▶ **Assigned task**
Take the lines below beginning at the line that has "Calculations on hexagonal" and stopping after the line that has "Calculations on Sn23Ge8RuTe32", and print them exactly as they are, with no other lines.

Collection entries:
DFT results

Q: What does EAM (force field) give for Ni$_{9}$PtFe$_{2}$ (Cmmm, orthorhombic)?
A: The Hill shear modulus is 72.40 GPa, the VRH-averaged elastic modulus E is 191.4 GPa, the ν$_{H}$ is 0.322, the longitudinal sound velocity v$_{l}$ (polycrystalline) is 5.151 km/s, the speed of sound (shear waves, polycrystal) is 2.638 km/s and the Debye temperature Θ$_{D}$ from the average sound velocity is 394.3 K.

Q: What does EAM (force field) give for Cu$_{4}$CoTa (F-43m, cubic)?
A: The Hill shear modulus is 57.91 GPa, the VRH-averaged elastic modulus E is 153.2 GPa, the C$_{11}$ is 207.3 GPa, the C$_{12}$ is 112.2 GPa, the C$_{44}$ is 66.08 GPa and the ν$_{H}$ is 0.323.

(010)-oriented orthorhombic Si2Te surface [Cmcm], terminated by Te over Si; r2SCAN+rVV10; energy per unit area to cleave the crystal: 20.6 meV/Å^2; direction-averaged surface stress (tensile positive): 0.1 N/m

First-principles data

crystal; symmetry; case; experimental value; functional; remark; result
Ti2ZrBa3O9; P-3m1; neutral missing Ba atom (V_Ba) (site 1 of 2), 30 atoms/cell; -; PBEsol+SOC; -; "computed max. energy gap near EF 2.301 eV; computed gap between the highest occupied and lowest unoccupied levels 0.000 eV"
Ti4CoGe3; I4/mcm; -; -; r2SCAN meta-GGA; -; "unit cell dimension a 9.763 angstrom; unit-cell parameter c 4.985 angstrom; ρ 6.546 g/cc; average nearest-neighbour interatomic distance 2.518 angstrom; minimum distance between any two atoms 2.418 angstrom"
AlB2AsPSb; Cm; -; -; r2SCAN meta-GGA; -; E_form -0.01 eV per atom
AlAu; I4/mcm; (100) slab, thickness t = 13.1 Å; bulk AlAu (monoclinic B31, P21/m): band gap 0 eV (metallic, no gap); MVS; -; computed E_gap 0.00 eV
Fe4TaHf; F-43m; neutral missing Hf atom (V_Hf), 24-atom supercell, referenced to the pure elements; -; r2SCAN meta-GGA; -; E_f 3.76 eV
Al2ZnW; I-4m2; substitutional Zr impurity at the W site (Zr_W), site fraction 1/9; -; GGA-PBEsol; -; N(E) within ~0.4 eV of EF 0.259 states/eV per atom
ScY7Si8; C2/m; close dopant pair; -; HSE06 hybrid DFT; -; N(E) within ~0.4 eV of EF 0.409 states/eV per atom
AlTi3O; Cmcm; (110) slab, thickness t = 11.6 Å; -; GGA-PBEsol; -; N(E) within ~0.2 eV of EF 0.854 states/eV per atom
AlWN2; P3m1; -; -; r2SCAN meta-GGA; -; N(E) within ~0.2 eV of EF 0.232 states/eV per atom
AlPSiS; P3m1; -; -; r²SCAN+D3(BJ); -; mh* (harmonic average over directions) 0.554 m0
CaSrGe; P31m; substitutional Zr impurity at the Sr site (Zr_Sr), site fraction 1/9; -; HSE06 hybrid DFT; -; "computed gap between the highest occupied and lowest unoccupied levels 0.138 eV; cell spin magnetic moment 2 μ_B; largest local spin magnetic moment μ_spin 0.964 μ_B"
BiRhSe; P2_13; (001) slab, thickness t = 9.4 Å; -; vdW-DF-cx; -; work function φ 4.61 eV
ScPtCu; I4mm; -; -; SevenNet-l3i5 (machine-learned potential); without LO-TO splitting; highest optical phonon frequency at Γ 212 1/cm
Bi2In4Li2Se3S; C2; -; -; GGA-PBEsol; -; volume per atom 28.7 A^3/atom
Rh3CoAs4S4; R3; -; -; r2SCAN meta-GGA; -; volume per atom 15.8 A^3/atom
Al8PAs6Sb; Pmm2; -; -; r²SCAN+SOC; -; "computed max. energy gap near EF 1.260 eV; computed gap between the highest occupied and lowest unoccupied levels 1.260 eV"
[HSE] InScGe2O7 (C2/m): calculated E_g^dir = 4.782 eV, median of the optical transition energies = 10.72 eV
[TASK] NiPt2Ti3Si3 (P3m1): calculated E_g^dir = 1.524 eV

Within r²SCAN, ordered InP0.875As0.125 (No. 47) is found to have a N(E) within ~0.4 eV of EF of 0.425 states/eV per atom. A neutral vacant hafnium site (6-fold site) in ScHf5Si4 (No. 83) (simulation box of 40 atoms) was studied in GGA-PBEsol, where its N(E) within ~0.4 eV of EF equals 0.706 states/eV per atom.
Computed values

1. rhombohedral Mg₂GaBiO₆ (space group R3), neutral Vac_Bi center, supercell size: 40 atoms: r²SCAN average displacement of first-nearest-neighbor atoms away from the defect site 0.188 Å, largest atomic shift in the host crystal 0.203 Å
2. BiNbO4 (space group C2/c): HSE unit-cell parameter a 7.140 Å, lattice parameter b 11.24 Å, cell parameter along the c axis 5.080 Å, theoretical density 7.745 g/cm^3, avg. NN distance r_NN 1.966 Å, lattice angle β of the conventional cell 129.7 degrees; vs experimental value: BiNbO4 (phase not stated): density 7.297 g/cm³ (from XRD lattice parameters)
3. AlN (space group Fm-3m), Au substituting for Al, 1 in 16: r²SCAN total spin magnetic moment of the cell 2 Bohr magnetons, max. atomic spin moment m_s 0.790 Bohr magnetons
4. monoclinic HfW₂TiSi₄ (space group Pm), Sc_Ti center, 1 out of 4: r²SCAN DOS within ~0.4 eV of E_F 0.447 states/eV per atom
5. tetragonal MgCd₄O₅ (space group I4/mmm): GGA-PBEsol elastic tensor component C33 218.0 GPa, elastic tensor component C44 53.66 GPa, polycrystalline Poisson's ratio ν (Hill average) 0.334, longitudinal sound velocity v_l (polycrystalline) 5.414 km s⁻¹, polycrystalline transverse sound velocity 2.701 km s⁻¹, Debye characteristic temperature from elastic data 390.4 K
6. ZnAlPS (space group R3m), (11-20) surface, 9.6 Å film: r²SCAN E_vac − E_VBM 6.05 eV
7. orthorhombic AgMnTiS₄ (space group Imma), Cu_Ag center, 1 out of 4: vdW-DF2 (remark: doubtful: it includes the strain energy of another functional's geometry) substitutional energy -0.41 eV
8. IrCoGe4 (space group P4/mmm), (101) surface, 13.3 Å film: LDA DOS within ~0.2 eV of E_F 0.483 states/eV per atom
Simulation summary

Calculations on monoclinic SnH₄ (C2/c, no. 15) with r2SCAN+D3(BJ) yield a lowest ω_opt(Γ) (< 0 if imaginary) of 24.78 cm^-1.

First-principles data

PBEsol gives orthorhombic Al5P3Se3 (Pmm2) a bulk modulus of 57 GPa. PBEsol gives HfZr4Cu (P4/mmm) a bulk modulus of 107 GPa. MACE-MPA-0 (machine-learned potential) predicts that trigonal Zr2CN4 (P-3m1) has a bulk modulus of 126 GPa. PBEsol gives tetragonal ZrTaPt (P4/nmm) a bulk modulus of 170 GPa. r²SCAN predicts that Ag2Zn2TeO6 (C2/m) has a bulk modulus of 77 GPa. PET-MAD-S 1.6 (machine-learned potential) predicts that monoclinic ordered Mg0.25Zn0.5Cd0.25Te (Pm) has a bulk modulus of 41 GPa. SevenNet-0 (machine-learned potential) gives tetragonal BaAuIn2Ge (I4mm) a bulk modulus of 39 GPa. PBEsol predicts that orthorhombic Sr2MnO3 (Immm) has a bulk modulus of 101 GPa. PET-OMAD-S (machine-learned potential) predicts that tetragonal InAl2P2As (I-4m2) has a bulk modulus of 71 GPa. PET-OMAD-S (machine-learned potential) predicts that trigonal NaScTe2 (P-3m1) has a bulk modulus of 34 GPa. PET-MAD-S 1.6 (machine-learned potential) predicts that MgAgP (P4/nmm) has a bulk modulus of 84 GPa. PET-MAD-S 1.6+D3(BJ) (machine-learned potential) gives tetragonal BeZnSn2N4 (I-4) a bulk modulus of 160 GPa.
cesium potassium yttrium bromide (Cs2KYBr6) in Fm-3m; evGW0@PBEsol; calculated minimum direct band gap 6.807 eV
MgFePdPt in Pmma, Pmma order with 100% unlike pairs; TM; electronic DOS in a window of about ±0.4 eV centered on the Fermi energy 0.570 states/eV per atom; electron spin polarization in an energy window around E_F -54.11 %; maximum local spin moment 3.125 μ_B
LiGaSe2 in P-4m2; PBEsol+D3(BJ); effective mass of electrons 0.16 m0
Cs2SeCl2Br4 in I4/mmm; HSE06; calculated E_g 2.89 eV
With r²SCAN+U, we obtain for SnVO4 (P-1) a shear modulus G of 100 GPa and a Young's modulus E of 259 GPa.
With r2SCAN, we obtain for Hf3Zr3N (Fd-3m) a shear modulus G of 49 GPa and a Young's modulus E of 128 GPa.
Calculations on cubic AlRbO$_2$ (Fd-3m) with r2SCAN yield a shear modulus G of 47 GPa and a Young's modulus E of 122 GPa.
With r²SCAN+rVV10, we obtain for La4ZnTe3 (Pm-3m) a shear modulus G of 29 GPa and a Young's modulus E of 74 GPa.
With r2SCAN, we obtain for hexagonal Fe$_4$BaO$_7$ (P6$_3$/m) a shear modulus G of 54 GPa and a Young's modulus E of 144 GPa.
With r2SCAN, we obtain for monoclinic ordered Zr$_{0.5}$Ti$_{0.5}$Mn$_2$ (C2/m) a shear modulus G of 84 GPa and a Young's modulus E of 188 GPa.
Calculations on monoclinic Mo$_3$Cs$_2$O$_{10}$ (C2/c) with r2SCAN yield a shear modulus G of 8 GPa and a Young's modulus E of 22 GPa.
With r2SCAN, we obtain for hexagonal Ti$_3$GeN$_2$ (P6$_3$/mmc) a shear modulus G of 124 GPa and a Young's modulus E of 311 GPa.
With r²SCAN+U, we obtain for orthorhombic Cu$_{24}$PbBa$_7$O$_{32}$ (Fmmm) a shear modulus G of 41 GPa and a Young's modulus E of 106 GPa.
Calculations on trigonal V$_4$Ga$_2$O$_9$ (P-3c1) with r2SCAN yield a shear modulus G of 95 GPa and a Young's modulus E of 250 GPa.
Calculations on tetragonal MgNaP (P4/nmm) with r²SCAN+rVV10 yield a shear modulus G of 26 GPa and a Young's modulus E of 64 GPa.
With r²SCAN+rVV10, we obtain for hexagonal RhNiMg$_4$ (P6$_2$22) a shear modulus G of 31 GPa and a Young's modulus E of 83 GPa.
Calculations on Hf6CoBi2 (P-62m) with r2SCAN yield a shear modulus G of 67 GPa and a Young's modulus E of 169 GPa.
Calculations on orthorhombic Ni$_3$B (Pnma) with PBEsol yield a shear modulus G of 90 GPa and a Young's modulus E of 242 GPa.
Calculations on Tl2WO4 (C2) with r2SCAN yield a shear modulus G of 10 GPa and a Young's modulus E of 27 GPa.
With r2SCAN, we obtain for monoclinic Fe$_6$BP (C2) a shear modulus G of 77 GPa and a Young's modulus E of 204 GPa.
With r2SCAN, we obtain for D03 Co$_3$Fe a shear modulus G of 104 GPa and a Young's modulus E of 267 GPa.
With r2SCAN, we obtain for Rh5Ga2As (Pbam) a shear modulus G of 75 GPa and a Young's modulus E of 200 GPa.
With r2SCAN, we obtain for orthorhombic NiRb$_2$As$_2$ (Cmcm) a shear modulus G of 12 GPa and a Young's modulus E of 30 GPa.
Calculations on hexagonal Au$_3$Pd$_2$Ca (P6/mmm) with r2SCAN yield a shear modulus G of 45 GPa and a Young's modulus E of 121 GPa.
Calculations on tetragonal BiSn$_2$In (I-42d) with r²SCAN+rVV10 yield a shear modulus G of 16 GPa and a Young's modulus E of 43 GPa.
With r2SCAN, we obtain for tetragonal Sn$_2$TiO$_6$ (P4$_2$/mnm) a shear modulus G of 104 GPa and a Young's modulus E of 270 GPa.
With r2SCAN, we obtain for triclinic Nb$_7$TiZr$_8$C$_{16}$ (P-1) a shear modulus G of 197 GPa and a Young's modulus E of 474 GPa.
With r2SCAN, we obtain for trigonal ReInSrO$_6$ (P-31c) a shear modulus G of 37 GPa and a Young's modulus E of 97 GPa.
Calculations on Y3SiS2 (Immm) with r2SCAN yield a shear modulus G of 58 GPa and a Young's modulus E of 142 GPa.
Calculations on Sn23Ge8RuTe32 (Cm) with r²SCAN+rVV10 yield a shear modulus G of 22 GPa and a Young's modulus E of 56 GPa.
With r2SCAN, we obtain for orthorhombic CuPtLa$_2$ (Pmc2$_1$) a shear modulus G of 16 GPa and a Young's modulus E of 45 GPa.
With r2SCAN, we obtain for TaNb7Si8O32 (I-42m) a shear modulus G of 85 GPa and a Young's modulus E of 225 GPa.
With r2SCAN, we obtain for orthorhombic RuSr$_{23}$Ba$_8$O$_{32}$ (Pmmm) a shear modulus G of 49 GPa and a Young's modulus E of 123 GPa.
Calculations on Sc3Al2B2 (Cmmm) with r2SCAN yield a shear modulus G of 93 GPa and a Young's modulus E of 218 GPa.
With r2SCAN, we obtain for rhombohedral Sr$_3$ScB$_3$O$_9$ (R-3) a shear modulus G of 48 GPa and a Young's modulus E of 123 GPa.
Calculations on Na4Sn3S8 (C2/c) with r2SCAN yield a shear modulus G of 13 GPa and a Young's modulus E of 34 GPa.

▶ **Response area**
Calculations on hexagonal Au$_3$Pd$_2$Ca (P6/mmm) with r2SCAN yield a shear modulus G of 45 GPa and a Young's modulus E of 121 GPa.
Calculations on tetragonal BiSn$_2$In (I-42d) with r²SCAN+rVV10 yield a shear modulus G of 16 GPa and a Young's modulus E of 43 GPa.
With r2SCAN, we obtain for tetragonal Sn$_2$TiO$_6$ (P4$_2$/mnm) a shear modulus G of 104 GPa and a Young's modulus E of 270 GPa.
With r2SCAN, we obtain for triclinic Nb$_7$TiZr$_8$C$_{16}$ (P-1) a shear modulus G of 197 GPa and a Young's modulus E of 474 GPa.
With r2SCAN, we obtain for trigonal ReInSrO$_6$ (P-31c) a shear modulus G of 37 GPa and a Young's modulus E of 97 GPa.
Calculations on Y3SiS2 (Immm) with r2SCAN yield a shear modulus G of 58 GPa and a Young's modulus E of 142 GPa.
Calculations on Sn23Ge8RuTe32 (Cm) with r²SCAN+rVV10 yield a shear modulus G of 22 GPa and a Young's modulus E of 56 GPa.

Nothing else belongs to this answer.